Your answer must match the data word for word.
· · ·
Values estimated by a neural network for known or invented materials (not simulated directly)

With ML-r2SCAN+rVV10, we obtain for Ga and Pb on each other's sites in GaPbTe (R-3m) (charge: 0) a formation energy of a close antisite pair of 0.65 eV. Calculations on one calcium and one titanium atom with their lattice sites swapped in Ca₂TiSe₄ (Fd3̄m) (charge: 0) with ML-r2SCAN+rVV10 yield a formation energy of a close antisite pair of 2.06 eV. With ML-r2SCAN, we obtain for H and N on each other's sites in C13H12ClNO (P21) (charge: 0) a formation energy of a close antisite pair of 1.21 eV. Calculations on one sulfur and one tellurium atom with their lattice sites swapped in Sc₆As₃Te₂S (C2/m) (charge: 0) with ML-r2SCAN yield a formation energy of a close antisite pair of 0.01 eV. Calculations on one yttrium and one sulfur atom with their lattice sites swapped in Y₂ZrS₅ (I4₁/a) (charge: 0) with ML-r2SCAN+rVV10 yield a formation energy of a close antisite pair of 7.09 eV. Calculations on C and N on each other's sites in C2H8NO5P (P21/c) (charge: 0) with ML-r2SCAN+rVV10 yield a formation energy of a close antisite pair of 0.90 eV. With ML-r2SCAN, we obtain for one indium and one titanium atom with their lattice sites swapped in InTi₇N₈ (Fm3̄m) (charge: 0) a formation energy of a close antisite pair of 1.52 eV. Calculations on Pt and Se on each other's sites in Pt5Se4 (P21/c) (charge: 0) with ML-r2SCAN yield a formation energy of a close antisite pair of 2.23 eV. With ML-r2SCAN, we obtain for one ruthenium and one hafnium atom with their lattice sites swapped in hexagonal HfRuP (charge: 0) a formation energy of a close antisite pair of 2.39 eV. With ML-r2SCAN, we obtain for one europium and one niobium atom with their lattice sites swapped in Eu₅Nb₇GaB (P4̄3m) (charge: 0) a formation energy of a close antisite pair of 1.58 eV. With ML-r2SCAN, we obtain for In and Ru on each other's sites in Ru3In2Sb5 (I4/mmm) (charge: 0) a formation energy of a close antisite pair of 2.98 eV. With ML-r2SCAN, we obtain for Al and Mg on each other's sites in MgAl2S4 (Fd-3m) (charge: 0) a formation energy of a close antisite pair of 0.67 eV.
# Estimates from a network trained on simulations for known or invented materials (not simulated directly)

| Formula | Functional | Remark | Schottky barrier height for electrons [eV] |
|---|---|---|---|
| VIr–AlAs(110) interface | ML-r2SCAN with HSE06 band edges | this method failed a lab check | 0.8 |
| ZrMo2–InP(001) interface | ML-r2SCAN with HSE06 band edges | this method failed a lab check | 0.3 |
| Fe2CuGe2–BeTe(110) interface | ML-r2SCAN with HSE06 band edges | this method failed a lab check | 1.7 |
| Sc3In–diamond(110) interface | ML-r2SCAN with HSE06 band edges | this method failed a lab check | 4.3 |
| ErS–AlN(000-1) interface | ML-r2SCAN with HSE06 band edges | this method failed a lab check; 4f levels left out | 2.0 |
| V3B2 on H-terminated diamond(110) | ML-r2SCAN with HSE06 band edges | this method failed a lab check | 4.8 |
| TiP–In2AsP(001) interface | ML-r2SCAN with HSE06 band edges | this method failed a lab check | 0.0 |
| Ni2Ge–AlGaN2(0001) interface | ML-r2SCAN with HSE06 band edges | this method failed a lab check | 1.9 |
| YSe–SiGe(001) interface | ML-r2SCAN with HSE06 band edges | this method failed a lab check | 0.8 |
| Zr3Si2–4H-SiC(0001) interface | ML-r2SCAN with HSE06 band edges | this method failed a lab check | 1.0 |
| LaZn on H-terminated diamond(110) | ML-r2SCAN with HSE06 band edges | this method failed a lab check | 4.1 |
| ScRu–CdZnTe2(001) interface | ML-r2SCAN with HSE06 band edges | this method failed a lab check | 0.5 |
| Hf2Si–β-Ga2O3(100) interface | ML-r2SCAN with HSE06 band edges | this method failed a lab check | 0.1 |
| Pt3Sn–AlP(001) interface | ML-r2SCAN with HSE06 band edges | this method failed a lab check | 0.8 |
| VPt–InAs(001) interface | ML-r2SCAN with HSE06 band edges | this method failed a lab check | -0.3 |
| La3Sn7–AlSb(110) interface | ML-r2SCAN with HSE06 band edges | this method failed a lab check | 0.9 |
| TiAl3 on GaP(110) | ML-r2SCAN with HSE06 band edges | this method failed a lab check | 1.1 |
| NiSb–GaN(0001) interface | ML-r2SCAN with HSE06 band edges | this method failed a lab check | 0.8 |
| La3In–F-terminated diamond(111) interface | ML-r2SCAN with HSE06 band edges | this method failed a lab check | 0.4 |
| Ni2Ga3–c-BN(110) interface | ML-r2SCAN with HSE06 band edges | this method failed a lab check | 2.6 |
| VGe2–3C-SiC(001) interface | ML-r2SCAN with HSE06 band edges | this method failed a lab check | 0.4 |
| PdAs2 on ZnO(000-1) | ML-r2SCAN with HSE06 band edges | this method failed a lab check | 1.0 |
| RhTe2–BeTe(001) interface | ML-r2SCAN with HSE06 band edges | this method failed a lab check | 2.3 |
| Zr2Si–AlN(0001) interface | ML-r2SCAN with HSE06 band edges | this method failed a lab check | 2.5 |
· · ·
▶ **ANSWER SPACE**:
Values estimated by a neural network for known or invented materials (not simulated directly)

With ML-r2SCAN+rVV10, we obtain for Ga and Pb on each other's sites in GaPbTe (R-3m) (charge: 0) a formation energy of a close antisite pair of 0.65 eV. Calculations on one calcium and one titanium atom with their lattice sites swapped in Ca₂TiSe₄ (Fd3̄m) (charge: 0) with ML-r2SCAN+rVV10 yield a formation energy of a close antisite pair of 2.06 eV. With ML-r2SCAN, we obtain for H and N on each other's sites in C13H12ClNO (P21) (charge: 0) a formation energy of a close antisite pair of 1.21 eV. Calculations on one sulfur and one tellurium atom with their lattice sites swapped in Sc₆As₃Te₂S (C2/m) (charge: 0) with ML-r2SCAN yield a formation energy of a close antisite pair of 0.01 eV. Calculations on one yttrium and one sulfur atom with their lattice sites swapped in Y₂ZrS₅ (I4₁/a) (charge: 0) with ML-r2SCAN+rVV10 yield a formation energy of a close antisite pair of 7.09 eV. Calculations on C and N on each other's sites in C2H8NO5P (P21/c) (charge: 0) with ML-r2SCAN+rVV10 yield a formation energy of a close antisite pair of 0.90 eV. With ML-r2SCAN, we obtain for one indium and one titanium atom with their lattice sites swapped in InTi₇N₈ (Fm3̄m) (charge: 0) a formation energy of a close antisite pair of 1.52 eV. Calculations on Pt and Se on each other's sites in Pt5Se4 (P21/c) (charge: 0) with ML-r2SCAN yield a formation energy of a close antisite pair of 2.23 eV. With ML-r2SCAN, we obtain for one ruthenium and one hafnium atom with their lattice sites swapped in hexagonal HfRuP (charge: 0) a formation energy of a close antisite pair of 2.39 eV. With ML-r2SCAN, we obtain for one europium and one niobium atom with their lattice sites swapped in Eu₅Nb₇GaB (P4̄3m) (charge: 0) a formation energy of a close antisite pair of 1.58 eV. With ML-r2SCAN, we obtain for In and Ru on each other's sites in Ru3In2Sb5 (I4/mmm) (charge: 0) a formation energy of a close antisite pair of 2.98 eV. With ML-r2SCAN, we obtain for Al and Mg on each other's sites in MgAl2S4 (Fd-3m) (charge: 0) a formation energy of a close antisite pair of 0.67 eV.
# Estimates from a network trained on simulations for known or invented materials (not simulated directly)

| Formula | Functional | Remark | Schottky barrier height for electrons [eV] |
|---|---|---|---|
| VIr–AlAs(110) interface | ML-r2SCAN with HSE06 band edges | this method failed a lab check | 0.8 |
| ZrMo2–InP(001) interface | ML-r2SCAN with HSE06 band edges | this method failed a lab check | 0.3 |
| Fe2CuGe2–BeTe(110) interface | ML-r2SCAN with HSE06 band edges | this method failed a lab check | 1.7 |
| Sc3In–diamond(110) interface | ML-r2SCAN with HSE06 band edges | this method failed a lab check | 4.3 |
| ErS–AlN(000-1) interface | ML-r2SCAN with HSE06 band edges | this method failed a lab check; 4f levels left out | 2.0 |
| V3B2 on H-terminated diamond(110) | ML-r2SCAN with HSE06 band edges | this method failed a lab check | 4.8 |
| TiP–In2AsP(001) interface | ML-r2SCAN with HSE06 band edges | this method failed a lab check | 0.0 |
| Ni2Ge–AlGaN2(0001) interface | ML-r2SCAN with HSE06 band edges | this method failed a lab check | 1.9 |
| YSe–SiGe(001) interface | ML-r2SCAN with HSE06 band edges | this method failed a lab check | 0.8 |
| Zr3Si2–4H-SiC(0001) interface | ML-r2SCAN with HSE06 band edges | this method failed a lab check | 1.0 |
| LaZn on H-terminated diamond(110) | ML-r2SCAN with HSE06 band edges | this method failed a lab check | 4.1 |
| ScRu–CdZnTe2(001) interface | ML-r2SCAN with HSE06 band edges | this method failed a lab check | 0.5 |
| Hf2Si–β-Ga2O3(100) interface | ML-r2SCAN with HSE06 band edges | this method failed a lab check | 0.1 |
| Pt3Sn–AlP(001) interface | ML-r2SCAN with HSE06 band edges | this method failed a lab check | 0.8 |
| VPt–InAs(001) interface | ML-r2SCAN with HSE06 band edges | this method failed a lab check | -0.3 |
| La3Sn7–AlSb(110) interface | ML-r2SCAN with HSE06 band edges | this method failed a lab check | 0.9 |
| TiAl3 on GaP(110) | ML-r2SCAN with HSE06 band edges | this method failed a lab check | 1.1 |
| NiSb–GaN(0001) interface | ML-r2SCAN with HSE06 band edges | this method failed a lab check | 0.8 |
| La3In–F-terminated diamond(111) interface | ML-r2SCAN with HSE06 band edges | this method failed a lab check | 0.4 |
| Ni2Ga3–c-BN(110) interface | ML-r2SCAN with HSE06 band edges | this method failed a lab check | 2.6 |
| VGe2–3C-SiC(001) interface | ML-r2SCAN with HSE06 band edges | this method failed a lab check | 0.4 |
| PdAs2 on ZnO(000-1) | ML-r2SCAN with HSE06 band edges | this method failed a lab check | 1.0 |
| RhTe2–BeTe(001) interface | ML-r2SCAN with HSE06 band edges | this method failed a lab check | 2.3 |
| Zr2Si–AlN(0001) interface | ML-r2SCAN with HSE06 band edges | this method failed a lab check | 2.5 |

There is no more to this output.